Everything in the listing below from the line containing "Ta3Co2Mo4; P-3m1; on" through the line containing "## Au5Fe (space group C2/m)" must be repeated exactly; the remaining lines are not wanted.

--------

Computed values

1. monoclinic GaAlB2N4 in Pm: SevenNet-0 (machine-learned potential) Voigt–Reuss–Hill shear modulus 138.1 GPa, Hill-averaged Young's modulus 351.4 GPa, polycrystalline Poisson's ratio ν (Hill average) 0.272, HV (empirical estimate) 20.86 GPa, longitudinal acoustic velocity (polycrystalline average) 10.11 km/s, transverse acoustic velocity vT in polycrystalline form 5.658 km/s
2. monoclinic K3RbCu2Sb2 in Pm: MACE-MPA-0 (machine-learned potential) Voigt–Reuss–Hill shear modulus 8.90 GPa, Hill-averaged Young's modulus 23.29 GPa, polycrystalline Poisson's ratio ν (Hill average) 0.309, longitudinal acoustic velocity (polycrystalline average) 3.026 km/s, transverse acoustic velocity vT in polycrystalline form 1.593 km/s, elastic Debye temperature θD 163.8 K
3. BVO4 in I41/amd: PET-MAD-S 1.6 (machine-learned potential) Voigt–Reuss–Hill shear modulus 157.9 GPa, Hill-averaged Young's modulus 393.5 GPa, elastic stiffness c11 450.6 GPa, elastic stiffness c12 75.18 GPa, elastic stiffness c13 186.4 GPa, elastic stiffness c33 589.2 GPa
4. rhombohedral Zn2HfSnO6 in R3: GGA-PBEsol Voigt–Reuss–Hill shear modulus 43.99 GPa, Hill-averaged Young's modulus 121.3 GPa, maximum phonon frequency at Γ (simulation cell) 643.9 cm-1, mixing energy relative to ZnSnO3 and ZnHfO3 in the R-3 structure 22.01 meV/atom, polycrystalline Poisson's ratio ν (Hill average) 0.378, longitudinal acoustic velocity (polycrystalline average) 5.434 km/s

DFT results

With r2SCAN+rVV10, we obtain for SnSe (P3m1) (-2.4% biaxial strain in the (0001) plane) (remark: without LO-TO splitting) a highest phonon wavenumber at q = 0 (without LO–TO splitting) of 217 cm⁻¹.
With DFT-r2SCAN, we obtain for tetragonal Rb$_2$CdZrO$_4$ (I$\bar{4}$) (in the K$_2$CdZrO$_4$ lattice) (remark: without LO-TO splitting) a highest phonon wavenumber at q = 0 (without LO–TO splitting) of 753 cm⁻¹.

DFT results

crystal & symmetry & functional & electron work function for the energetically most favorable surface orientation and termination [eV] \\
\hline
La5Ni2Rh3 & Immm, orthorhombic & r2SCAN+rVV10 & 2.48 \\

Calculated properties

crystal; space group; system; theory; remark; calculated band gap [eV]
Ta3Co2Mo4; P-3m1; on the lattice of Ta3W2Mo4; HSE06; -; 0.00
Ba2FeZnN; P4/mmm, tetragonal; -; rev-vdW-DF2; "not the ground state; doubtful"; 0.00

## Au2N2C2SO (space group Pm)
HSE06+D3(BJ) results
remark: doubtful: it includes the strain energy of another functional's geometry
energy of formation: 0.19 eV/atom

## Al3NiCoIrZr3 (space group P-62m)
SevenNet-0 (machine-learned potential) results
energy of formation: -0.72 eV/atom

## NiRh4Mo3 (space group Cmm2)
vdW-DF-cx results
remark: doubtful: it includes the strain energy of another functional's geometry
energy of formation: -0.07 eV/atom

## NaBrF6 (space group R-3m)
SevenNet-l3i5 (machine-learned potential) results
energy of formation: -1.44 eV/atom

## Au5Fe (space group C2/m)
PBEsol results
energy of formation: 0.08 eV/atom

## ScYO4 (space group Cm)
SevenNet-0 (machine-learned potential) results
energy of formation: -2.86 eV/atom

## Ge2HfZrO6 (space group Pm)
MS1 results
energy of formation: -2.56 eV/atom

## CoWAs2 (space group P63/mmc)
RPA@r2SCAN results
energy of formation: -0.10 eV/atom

--------

> **Result**
Ta3Co2Mo4; P-3m1; on the lattice of Ta3W2Mo4; HSE06; -; 0.00
Ba2FeZnN; P4/mmm, tetragonal; -; rev-vdW-DF2; "not the ground state; doubtful"; 0.00

## Au2N2C2SO (space group Pm)
HSE06+D3(BJ) results
remark: doubtful: it includes the strain energy of another functional's geometry
energy of formation: 0.19 eV/atom

## Al3NiCoIrZr3 (space group P-62m)
SevenNet-0 (machine-learned potential) results
energy of formation: -0.72 eV/atom

## NiRh4Mo3 (space group Cmm2)
vdW-DF-cx results
remark: doubtful: it includes the strain energy of another functional's geometry
energy of formation: -0.07 eV/atom

## NaBrF6 (space group R-3m)
SevenNet-l3i5 (machine-learned potential) results
energy of formation: -1.44 eV/atom

## Au5Fe (space group C2/m)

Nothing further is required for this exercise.